◆ **WORK ORDER**: Scan the data below for the string "optical". Show every line where it turns up.

◆ **Stored data entries**:

◇ ◇ ◇

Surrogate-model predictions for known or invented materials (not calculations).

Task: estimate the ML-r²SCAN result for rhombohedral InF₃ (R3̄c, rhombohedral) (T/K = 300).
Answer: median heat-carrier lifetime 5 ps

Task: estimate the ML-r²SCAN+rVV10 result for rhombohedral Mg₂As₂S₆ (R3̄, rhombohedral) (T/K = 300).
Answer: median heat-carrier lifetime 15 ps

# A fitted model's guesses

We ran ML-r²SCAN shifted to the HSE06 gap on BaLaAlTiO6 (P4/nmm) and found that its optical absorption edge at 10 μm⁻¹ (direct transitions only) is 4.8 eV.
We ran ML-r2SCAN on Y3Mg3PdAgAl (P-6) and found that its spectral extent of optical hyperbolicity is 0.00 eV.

◇ ◇ ◇

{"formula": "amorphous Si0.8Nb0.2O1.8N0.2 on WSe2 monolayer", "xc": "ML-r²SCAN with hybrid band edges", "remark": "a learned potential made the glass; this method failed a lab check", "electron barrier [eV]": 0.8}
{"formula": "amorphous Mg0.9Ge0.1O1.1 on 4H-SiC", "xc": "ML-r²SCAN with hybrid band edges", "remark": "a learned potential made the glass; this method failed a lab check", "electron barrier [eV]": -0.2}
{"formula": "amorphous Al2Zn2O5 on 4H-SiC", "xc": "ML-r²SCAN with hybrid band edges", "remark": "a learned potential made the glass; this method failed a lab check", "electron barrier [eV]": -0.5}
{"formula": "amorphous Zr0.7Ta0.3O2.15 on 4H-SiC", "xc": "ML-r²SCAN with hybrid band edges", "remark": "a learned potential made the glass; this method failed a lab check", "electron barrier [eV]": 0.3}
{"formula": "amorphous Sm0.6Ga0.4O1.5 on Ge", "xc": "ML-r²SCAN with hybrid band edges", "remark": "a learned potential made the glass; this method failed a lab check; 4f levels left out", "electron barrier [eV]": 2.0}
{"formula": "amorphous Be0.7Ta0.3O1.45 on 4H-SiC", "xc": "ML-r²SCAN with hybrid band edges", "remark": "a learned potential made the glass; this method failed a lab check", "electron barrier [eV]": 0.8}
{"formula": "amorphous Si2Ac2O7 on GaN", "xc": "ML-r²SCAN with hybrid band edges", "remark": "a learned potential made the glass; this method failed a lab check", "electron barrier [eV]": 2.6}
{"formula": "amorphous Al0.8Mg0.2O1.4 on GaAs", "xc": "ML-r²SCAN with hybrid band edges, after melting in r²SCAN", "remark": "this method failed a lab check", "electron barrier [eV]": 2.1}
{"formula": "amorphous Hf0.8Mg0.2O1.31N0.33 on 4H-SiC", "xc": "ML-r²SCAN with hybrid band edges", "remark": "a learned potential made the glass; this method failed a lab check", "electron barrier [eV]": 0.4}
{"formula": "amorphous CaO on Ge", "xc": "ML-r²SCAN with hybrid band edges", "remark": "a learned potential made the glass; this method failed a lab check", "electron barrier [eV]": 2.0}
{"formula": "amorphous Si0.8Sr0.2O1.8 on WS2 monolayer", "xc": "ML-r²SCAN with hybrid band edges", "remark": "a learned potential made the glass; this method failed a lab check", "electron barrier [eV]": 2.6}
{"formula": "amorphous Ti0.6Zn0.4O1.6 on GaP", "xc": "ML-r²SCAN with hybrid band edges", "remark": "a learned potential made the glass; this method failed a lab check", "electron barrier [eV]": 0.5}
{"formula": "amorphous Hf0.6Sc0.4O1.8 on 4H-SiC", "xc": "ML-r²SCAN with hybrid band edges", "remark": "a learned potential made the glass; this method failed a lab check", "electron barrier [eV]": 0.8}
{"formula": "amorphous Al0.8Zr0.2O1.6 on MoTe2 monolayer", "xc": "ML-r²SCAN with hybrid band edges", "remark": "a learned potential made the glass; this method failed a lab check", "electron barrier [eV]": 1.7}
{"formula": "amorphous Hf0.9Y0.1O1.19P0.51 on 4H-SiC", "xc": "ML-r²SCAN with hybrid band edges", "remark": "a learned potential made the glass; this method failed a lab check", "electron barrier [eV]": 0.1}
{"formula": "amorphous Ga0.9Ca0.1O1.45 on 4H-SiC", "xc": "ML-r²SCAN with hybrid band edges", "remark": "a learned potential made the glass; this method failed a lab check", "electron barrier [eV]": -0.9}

◇ ◇ ◇

◆ **ANSWER BOX**:
We ran ML-r²SCAN shifted to the HSE06 gap on BaLaAlTiO6 (P4/nmm) and found that its optical absorption edge at 10 μm⁻¹ (direct transitions only) is 4.8 eV.
We ran ML-r2SCAN on Y3Mg3PdAgAl (P-6) and found that its spectral extent of optical hyperbolicity is 0.00 eV.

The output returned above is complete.